Work order: From the first line onward, reproduce the records exactly; the final line to include is the one holding "non-crystalline Zr37As30Te27Se6 (at.%);".

Input data:
A fitted model's guesses for possibly hypothetical materials (not first-principles results).

Calculations on the Ni2Ge3O8 (021) surface (space group Cmce) with ML-r2SCAN+U+rVV10 yield a surface energy of 1.44 J/m².
Calculations on the Mn2FeB2 (010) surface (space group Cmmm) with ML-r2SCAN meta-GGA yield a work function of 4.06 eV.
Calculations on Ca3Lu4O9 (space group R3) with ML-r2SCAN meta-GGA yield a static dielectric constant of 16.7.
Calculations on TmNiSn8PtAu (space group R3c) with ML-r2SCAN meta-GGA (remark: 4f levels left out) yield a predicted band gap of 0.00 eV.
formula; functional; remark; result
non-crystalline (HfO2)0.83(CaO)0.17; ML-r²SCAN with HSE06's shift; "a learned potential made the glass; this method failed a lab check"; estimated optical band gap Eg from the Tauc plot 5.56 eV
non-crystalline Zr37As30Te27Se6 (at.%); ML-r²SCAN+rVV10; a learned potential made the glass; formation energy per atom -0.73 eV/atom
monolayer SnS2 on Cu(100); ML-r²SCAN+rVV10; -; work of adhesion W_adh for rigid separation 3.89 J/m²
amorphous Te60Zr40 oxide; ML-r²SCAN with HSE06's shift; "a learned potential made the glass; this method failed a lab check"; estimated optical band gap Eg from the Tauc plot 3.80 eV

Compound & Space group & Method & Formation energy [eV per atom] \\
\hline
Ca3Sc4Zn2 & C2/m & ML-DFT-r2SCAN & -0.05 \\
AlCaIn2Mg & I-4m2 & ML-DFT-r2SCAN & -0.33 \\
Cl5Nd3S2 & P2_1/c & ML-r²SCAN+rVV10 & -2.62 \\
Yb2Rh2In & Immm & ML-DFT-r2SCAN & -0.72 \\
YIr(CN)4 & I4/m & ML-DFT-r2SCAN & -0.20 \\
HgPd4Pm & F-43m & ML-DFT-r2SCAN & -0.63 \\
GdPdGe & Pmmn & ML-DFT-r2SCAN & -0.99 \\
AgAu2Bi2 & I4/m & ML-DFT-r2SCAN & 0.05 \\
Ga2Mg2N4Sr & P4/m & ML-r²SCAN+rVV10 & -0.87 \\
Co6PtSn4Y12 & Imm2 & ML-DFT-r2SCAN & -0.50 \\
TiMn5Al3Fe2Ir2 & P1 & ML-DFT-r2SCAN & -0.39 \\
La2O3Sc & Immm & ML-DFT-r2SCAN & -3.05 \\
Ba4Hf3O18Rh3Sr2 & Amm2 & ML-DFT-r2SCAN & -2.75 \\
BiCs4Cu2P & Amm2 & ML-DFT-r2SCAN & -0.36 \\
Bi7GeO28RhSi7 & P1 & ML-DFT-r2SCAN & -2.11 \\
Hf2ZrRu3 & P4/mmm & ML-DFT-r2SCAN & -0.82 \\
Al5Be24CaCo12Sc3 & P4/mmm & ML-DFT-r2SCAN & -0.28 \\
ErRu2Al2 & I4/mmm & ML-DFT-r2SCAN & -0.61 \\
Sb2SiZr6 & P-62m & ML-DFT-r2SCAN & -0.81 \\
AsKRh & P4/nmm & ML-rev-vdW-DF2 & -0.53 \\
In3Na4O8Tl & R-3m & ML-DFT-HSE06 & -1.51 \\
SrAgGe & P-6m2 & ML-DFT-r2SCAN & -0.48 \\
Ga5C3 & P-4m2 & ML-DFT-PBEsol & 0.18 \\
BaGdAuSe3 & Cmcm & ML-r²SCAN+rVV10 & -1.75 \\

# Neural-network predictions for known or invented materials (not calculations)

Calculations on cubic La$_5$Ti$_6$Al$_{17}$Zn$_4$Os$_7$ (space group Fm-3m, #225) with ML-r2SCAN meta-GGA yield a mean ε2 over 800–2500 nm (interband only, no Drude term) of 38.
Calculations on LaIrCuIn5 (space group Imm2) with ML-r2SCAN meta-GGA yield a D(E$_F$) of 0.36 per eV per atom.
With ML-r2SCAN+rVV10 shifted to the HSE06 gap, we obtain for Ca6ZrSe8 (space group Fm-3m) a direct absorption coefficient at 589 nm of 0 per μm.
Calculations on hexagonal Gd$_3$MnGaS$_7$ (space group P6$_3$, #173) with ML-r2SCAN and HSE06 yield a max. thickness-shear k² of 6 %.
With ML-r2SCAN meta-GGA, we obtain for tetragonal CaRhIn (space group P4/nmm, #129) a lowest unscreened intraband plasma energy over electric-field directions of 2.2 eV.
Calculations on orthorhombic Mo$_5$NiZn$_6$ (space group Immm, #71) with ML-r2SCAN meta-GGA yield a lowest plasmon excitation energy of 17 eV.
With ML-r2SCAN+rVV10 shifted to the HSE06 gap, we obtain for triclinic Ge$_9$H$_{12}$FN$_3$O$_3$Zn (space group P-1, #2) an Abbe number (ν$_d$) of 15.
Calculations on tetragonal BaSrY$_2$NiS$_5$ (space group P4/nmm, #129) with ML-r2SCAN+rVV10 yield a R at the reflectance dip of 16 %.
Calculations on orthorhombic Y$_3$Ag$_2$In$_9$ (space group Immm, #71) with ML-r2SCAN meta-GGA yield a N(E$_F$) with SOC of 0.35 per eV per atom.
Calculations on tetragonal TbScMnP$_2$ (space group P4$_2$/mmc, #131) with ML-r2SCAN meta-GGA yield a phonon free energy F$_{ph}$(50 K) of 38 meV/atom.
With ML-r2SCAN meta-GGA, we obtain for rhombohedral Rb$_2$BaWO$_6$ (space group R-3, #148) a basal-plane hole effective mass of 6 mₑ.
Calculations on monoclinic GdDy$_3$O$_6$ (space group Cc, #9) with ML-r2SCAN meta-GGA (remark: 4f moments left out) yield a maximum local magnetic moment of 7 μ_B.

Values estimated by a neural network for materials that may not exist (not calculations)

## Sr2Au3Sb [Imm2, no. 44], V_Au migration, path: the easiest
ML-r2SCAN on a learned potential's paths results
migration energy ΔE_m: 0.62 eV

- CsVF6 in C2/m: ML-r2SCANh mass density 3.46 g/cc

crystal	theory	remark	result
InAlAs (In fraction 0.5)/In$_{0.5625}$Al$_{0.4375}$As$_{0.75}$Sb$_{0.25}$ heterojunction grown on Zn$_{0.625}$Cd$_{0.375}$Se(001)	ML-HSE06+SOC	this method failed a lab check	hole barrier from the first layer into the second -0.48 eV
NpCl$_3$ (2L)	ML-r2SCAN+rVV10	this method failed a lab check	work of separation 0.301 J/m²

Machine-learning estimates

[ML-r2SCAN+rVV10 shifted to the HSE06 gap] Au9H6DyN3O7 (P-1): energy at which direct absorption first reaches 10 per micrometre = 2.45 eV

# Surrogate-model predictions for real and hypothetical materials (not calculations)

| formula | space group | method | optical polarizability [Å³ per formula unit] |
|---|---|---|---|
| Cs2NaCl3(CN)6 | P6_3/mmc | ML-r²SCAN | 28.2 |
| C7H6CuIN4 | C2 | ML-HSE | 24.4 |
| (H3O)2SnF6 | C2/c | ML-HSE | 9.1 |
| Ba2Sr(PO4)2 | R-3m | ML-HSE | 17.3 |
| La2Mg2Te5 | P-4m2 | ML-HSE | 48.4 |
| CuGeP2 | I-42d | ML-HSE | 13.6 |
| Ba2VS3F2 | Pm | ML-r2SCAN and HSE06 | 23.3 |
| Ge2SiO6 | C2/c | ML-r²SCAN | 10.7 |
| ZnMnCu2F6 | Fm-3m | ML-HSE | 11.0 |
| Sr2MoO4 | P2_12_12_1 | ML-r2SCAN+U and HSE06 | 13.1 |
| SrLaMnSnO6 | P1 | ML-HSE | 16.2 |
| SrLuLiSe3 | Pmm2 | ML-HSE | 20.1 |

| Formula | Space group | Method | High-frequency polarizability α∞ [Å³ per formula unit] |
|---|---|---|---|
| trivanadium pentoxide | No. 13 | ML-r2SCAN+U and PBEsol+U | 13.9 |
| LaSi3N5 | P212121 | ML-HSE06 | 14.6 |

Properties predicted by machine learning for materials that may not exist (not first-principles results).

| formula | space group | case | functional | CV [MJ/(m³ K)] |
|---|---|---|---|---|
| Sr2SnRuO6 (strontium tin ruthenium oxide) | C2/m | at 300 K | ML-DFT-r2SCAN | 2.6 |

Machine-learning estimates (not first-principles results)

[ML-r2SCAN meta-GGA] SrHfAg₂ intermetallic in P4/mmm, #123: minimum plasma energy ħω_p = 2.8 eV
[ML-r2SCAN meta-GGA] Ra₄SbPO in I4mm, #107: magnitude of d_h = 1.9 pC/N
[ML-r2SCAN+U] (011) RuLaSeO₆ surface in C2/c, #15, from the bulk band edges: electron affinity χ = 4.5 eV
[ML-r2SCAN meta-GGA] PdTi₃₅N₃₆ (palladium titanium nitride) in P4/mmm, #123: total solar absorptance of an opaque surface = 33 %
[ML-r2SCAN+U] Zn₃Mo₂O₇ (zinc molybdenum oxide) in Cmc2₁, #36: inverse volume compressibility = 196 GPa
[ML-r2SCAN+rVV10] Ra₄SbAsH₂ in P4/nmm, #129: ⟨ω_ph⟩ = 206 cm^-1
[ML-DFT (PBEsol)] CrSc₂₄Se₂₄S₂₃ in P1, #1: calculated density = 4.1 g/cc
[ML-r2SCAN meta-GGA] ZrPt4In in Cmcm: largest principal plasma frequency = 4.0 eV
Crystal & Space group & Method & ω$_{p}$ [eV] \\
\hline
LaAgZnSn$_{2}$ & I-4m2, No. 119 & ML-r2SCAN meta-GGA & 3.36 \\
PrAlPd & P6$_{3}$/mmc, No. 194 & ML-r2SCAN meta-GGA & 4.32 \\
Y2Al4Fe6Pd3Pt24 & Pm & ML-r2SCAN meta-GGA & 2.83 \\
TiBi$_{3}$ & Cmcm, No. 63 & ML-r²SCAN+rVV10 & 3.33 \\
Hf$_{2}$TiPd & P4/mmm, No. 123 & ML-r2SCAN meta-GGA & 3.20 \\
Rh$_{6}$MgNi$_{2}$ & Immm, No. 71 & ML-r2SCAN meta-GGA & 3.81 \\
Sc$_{4}$BeGa$_{6}$Cu$_{17}$ & Amm2, No. 38 & ML-r2SCAN meta-GGA & 3.74 \\
Sc$_{3}$Cu$_{4}$Si$_{4}$ & Immm, No. 71 & ML-r²SCAN+rVV10 & 3.19 \\
GaZn2Mg & R-3m & ML-r2SCAN meta-GGA & 8.40 \\
Sc$_{28}$TaTi$_{7}$AlNi$_{13}$ & R-3m, No. 166 & ML-r2SCAN meta-GGA & 1.37 \\
Y$_{2}$Zn$_{4}$Cu$_{6}$O$_{9}$ & Pm, No. 6 & ML-r2SCAN meta-GGA & 1.76 \\
Mg2MoGa3 & Cmcm & ML-r2SCAN meta-GGA & 3.72 \\
Ti2Ag2C & R-3m & ML-r2SCAN meta-GGA & 3.85 \\
Ti4Ta2WMo2 & P-1 & ML-r2SCAN meta-GGA & 3.81 \\
KY$_{2}$Ti$_{2}$O$_{5}$Ta$_{2}$ & P4/mmm, No. 123 & ML-r2SCAN meta-GGA & 3.01 \\
Mn$_{2}$W$_{2}$Ge$_{2}$C & C2/m, No. 12 & ML-r2SCAN meta-GGA & 2.85 \\
NpGa3 & Pm-3m & ML-r2SCAN meta-GGA & 4.43 \\
Ba$_{2}$Zr$_{2}$AlSn$_{3}$ & Imm2, No. 44 & ML-r2SCAN meta-GGA & 1.89 \\
Sc$_{4}$RuAl & P4/mmm, No. 123 & ML-r2SCAN meta-GGA & 2.79 \\
Rh$_{5}$Zn$_{4}$Ga & P4/mmm, No. 123 & ML-r2SCAN meta-GGA & 6.27 \\
Sb$_{3}$Se & Cmmm, No. 65 & ML-r2SCAN meta-GGA & 8.27 \\
Ti$_{2}$Re$_{3}$W$_{3}$ & Immm, No. 71 & ML-r2SCAN meta-GGA & 5.05 \\
Mg$_{5}$Cu$_{6}$Ag$_{3}$GeRh & P3, No. 143 & ML-r2SCAN meta-GGA & 4.99 \\
Ca$_{2}$H$_{3}$CuAs$_{4}$ & P-4m2, No. 115 & ML-r2SCAN meta-GGA & 4.75 \\
Zr$_{2}$TiCo$_{3}$ & P-4m2, No. 115 & ML-r2SCAN meta-GGA & 3.77 \\
CeTaZn$_{8}$Co$_{2}$ & Fm-3m, No. 225 & ML-r2SCAN meta-GGA & 2.09 \\
TlZr$_{4}$Te$_{5}$ & P6$_{3}$/mmc, No. 194 & ML-r²SCAN+rVV10 & 2.28 \\
Sc$_{5}$Sb$_{2}$Te$_{2}$ & Cmce, No. 64 & ML-r2SCAN meta-GGA & 1.68 \\
Mn11Ga6Ni2Pd & P4mm & ML-r2SCAN meta-GGA & 3.01 \\
Pt$_{3}$GaGe$_{5}$ & P-6m2, No. 187 & ML-r2SCAN meta-GGA & 5.18 \\
alpha-Mn-type Zr$_{5}$Re$_{24}$ & - & ML-r2SCAN meta-GGA & 1.75 \\
TaRhGa & Pm-3m, No. 221 & ML-r2SCAN meta-GGA & 5.21 \\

Estimates from a network trained on simulations for real and hypothetical materials:

With ML-r²SCAN+rVV10, we obtain for orthorhombic CuBiSrS3 [Pnma] a bulk modulus B0 of 57 GPa.

Calculations on orthorhombic AlPtHo [Pnma] with ML-r2SCAN yield a bulk modulus B0 of 125 GPa.

Calculations on Mg6Ti3GaPd2 [R-3m] with ML-r2SCAN yield a ΔEf of -0.27 eV atom⁻¹.

Calculations on a palladium monosilicide (011)/germanium selenide (100) stack, fit 2 with ML-r²SCAN+rVV10 with HSE06 band edges (remark: this method failed a lab check) yield a barrier height ΦBn of 0.57 eV.

With ML-DD-RSH-CAM, we obtain for an antimony dopant on a tellurium site (SbTe) in rhombohedral indium(II) telluride (InTe) [R-3m] (remark: further charges may be stable) an acceptor ionization energy (0/-) of 0.03 eV.

Calculations on the strontium monosilicide–gallium nitride (0001) interface with ML-r2SCAN yield a specific interface energy γi of 1.01 J/m2.

With ML-r2SCAN, we obtain for the tantalum carbide–zinc oxide (0001) interface a specific interface energy γi of -1.82 J/m2.

With ML-r²SCAN+rVV10, we obtain for tetragonal ordered Na2Se0.5S0.5(1 1 0) surface [P4/mmm] (from the bulk band edges) an E_vac − E_VBM of 4.65 eV.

compound  space group  case  functional  work function φ [eV]
Mn2Pt(001) slab  P42/mnm, No. 136  -  ML-r2SCAN meta-GGA  4.1
NiPdU(110) slab  Imma, No. 74  -  ML-r2SCAN meta-GGA  3.5
MnPd3Y2(010) slab  Fmmm, No. 69  -  ML-r2SCAN meta-GGA  3.6
Co3Sn2(20-21) slab  P-3m1, No. 164  -  ML-r2SCAN meta-GGA  4.4
C6GdNb5(131) slab  C2/m, No. 12  -  ML-r2SCAN meta-GGA  3.3
Sc2MnFeGe2C  Cm  (001) surface  ML-r2SCAN meta-GGA  3.9
Pt4Tm5(210) slab  Pnma, No. 62  -  ML-r2SCAN meta-GGA  3.4
SbTeLa4  C2/m  (101) surface  ML-r2SCAN+rVV10  2.9
Ba5N5V(010) slab  C2/m, No. 12  -  ML-r2SCAN+rVV10  2.2
NiAg4Ti  P4/nmm  (102) surface  ML-r2SCAN meta-GGA  4.4
MgZr9O4  P-3m1  (11-20) surface  ML-r2SCAN meta-GGA  3.4
Cu5MoO4(100) slab  C2/c, No. 15  -  ML-r2SCAN meta-GGA  5.0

Result below:
A fitted model's guesses for possibly hypothetical materials (not first-principles results).

Calculations on the Ni2Ge3O8 (021) surface (space group Cmce) with ML-r2SCAN+U+rVV10 yield a surface energy of 1.44 J/m².
Calculations on the Mn2FeB2 (010) surface (space group Cmmm) with ML-r2SCAN meta-GGA yield a work function of 4.06 eV.
Calculations on Ca3Lu4O9 (space group R3) with ML-r2SCAN meta-GGA yield a static dielectric constant of 16.7.
Calculations on TmNiSn8PtAu (space group R3c) with ML-r2SCAN meta-GGA (remark: 4f levels left out) yield a predicted band gap of 0.00 eV.
formula; functional; remark; result
non-crystalline (HfO2)0.83(CaO)0.17; ML-r²SCAN with HSE06's shift; "a learned potential made the glass; this method failed a lab check"; estimated optical band gap Eg from the Tauc plot 5.56 eV
non-crystalline Zr37As30Te27Se6 (at.%); ML-r²SCAN+rVV10; a learned potential made the glass; formation energy per atom -0.73 eV/atom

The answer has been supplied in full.